Exercise requirements – Write out again the entries from the first line to the line that includes "[transition-state theory on optB88-vdW//r2SCAN+rVV10]", keeping both of those lines.

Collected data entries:
####################

Simulation summary

[transition-state theory on optB88-vdW//r2SCAN+rVV10] clean TiN (100) facet, tricarbonyl(trimethylenemethane)ruthenium adsorbed on a full inhibitor layer of butanal (bound by butanal → C4H7O* + ½ H2; 5.6 per nm²), 1.78 nm² cell, gas at 10 Pa (remark: not checked against measurements; its electronic state is in doubt; with estimated vibrations): log₁₀ of the equilibrium fractional surface coverage of the undissociated molecule at 250 °C, reactions excluded = -8.2
[transition-state theory on r2SCAN+rVV10] bare tungsten(110), HfCl4 adsorbed on a full inhibitor layer of (dimethylamino)trimethylsilane (bound by SiMe3(NMe2) → SiC5H14N* + ½ H2; 2.0 per nm²), less one molecule per cell,, 1.48 nm² cell, gas at 10 Pa (remark: not checked against measurements; with estimated vibrations): log₁₀ of the equilibrium fractional surface coverage of the undissociated molecule at 250 °C, reactions excluded = 0.0
[transition-state theory on rev-vdW-DF2//r2SCAN+rVV10] amorphous Al2O3 with 7.2 OH per nm², MoCl5 adsorbed on a full inhibitor layer of benzotriazole (bound by benzotriazole + OH* → C6H4N3* + H2O; 3.6 per nm²), less one molecule per cell,, 1.11 nm² cell, gas at 10 Pa (remark: not checked against measurements; one patch of a glass that a learned potential made; the slab has a lower form; with estimated vibrations): log₁₀ of the equilibrium fractional surface coverage of the undissociated molecule at 400 °C, reactions excluded = -5.1
[transition-state theory on ωB97M-V//r2SCAN+rVV10] dried a-SiO2 substrate with strained Si exposed at the surface and free OH at 1.4 groups/nm², Mo(CO)6 adsorbed, 1.45 nm² cell, gas at 10 Pa (remark: not checked against measurements; one patch of a glass that a learned potential made; the slab has a lower form): log₁₀ of the equilibrium fractional surface coverage of the undissociated molecule at 250 °C, reactions excluded = -7.3
[transition-state theory on rev-vdW-DF2//r2SCAN+rVV10] bare molybdenum(110), HfCl4 adsorbed on a full inhibitor layer of aniline (bound by aniline → C6H6N* + ½ H2; 2.6 per nm²), 1.54 nm² cell, gas at 10 Pa (remark: not checked against measurements; with estimated vibrations): log₁₀ of the equilibrium fractional surface coverage of the undissociated molecule at 250 °C, reactions excluded = -8.9
[transition-state theory on rev-vdW-DF2//r2SCAN+rVV10] amorphous HfO2 with 6.7 OH per nm², (3-aminopropyl)triethoxysilane adsorbed, 1.19 nm² cell, gas at 10 Pa (remark: not checked against measurements; one patch of a glass that a learned potential made): log₁₀ of the equilibrium fractional surface coverage of the undissociated molecule at 250 °C, reactions excluded = -1.1
[transition-state theory on r2SCAN+rVV10] bare ruthenium(0001), (1-ethyl-1,4-cyclohexadiene)(ethylbenzene)ruthenium adsorbed on a full inhibitor layer of acetic acid (bound by AcOH → C2H3O2* + ½ H2; 7.6 per nm²), 1.57 nm² cell, gas at 10 Pa (remark: not checked against measurements; with estimated vibrations): log₁₀ of the equilibrium fractional surface coverage of the undissociated molecule at 250 °C, reactions excluded = -10.9
[transition-state theory on rev-vdW-DF2//r2SCAN+rVV10] bare copper(111), (dimethylamino)trimethylsilane adsorbed, 0.88 nm² cell, gas at 10 Pa (remark: this method missed its lab check on desorption): log₁₀ of the equilibrium fractional surface coverage of the undissociated molecule at 250 °C, reactions excluded = -8.0
[transition-state theory on rev-vdW-DF2//r2SCAN+rVV10] Cu2O(100) with a bridging OH density of 5.6 nm⁻², as a model of the native oxide on Cu, bis(cyclopentadienyl)cobalt adsorbed, 1.43 nm² cell, gas at 10 Pa (remark: not checked against measurements): log₁₀ of the equilibrium fractional surface coverage of the undissociated molecule at 250 °C, reactions excluded = -7.8
[transition-state theory on HSE06-D3(BJ)//r2SCAN+rVV10] amorphous Si3N4 with 4.3 NH2 and 4.3 NH per nm², tetraisopropoxohafnium adsorbed on a full inhibitor layer of acetylacetone (enol) (bound by Hacac + NH2* → C5H7O2* + NH3; 3.4 per nm²), 1.16 nm² cell, gas at 10 Pa (remark: not checked against measurements; crowded by its periodic images; one patch of a glass that a learned potential made; the slab has a lower form; with estimated vibrations): log₁₀ of the equilibrium fractional surface coverage of the undissociated molecule at 250 °C, reactions excluded = -6.7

####################

Answer area –
Simulation summary

[transition-state theory on optB88-vdW//r2SCAN+rVV10] clean TiN (100) facet, tricarbonyl(trimethylenemethane)ruthenium adsorbed on a full inhibitor layer of butanal (bound by butanal → C4H7O* + ½ H2; 5.6 per nm²), 1.78 nm² cell, gas at 10 Pa (remark: not checked against measurements; its electronic state is in doubt; with estimated vibrations): log₁₀ of the equilibrium fractional surface coverage of the undissociated molecule at 250 °C, reactions excluded = -8.2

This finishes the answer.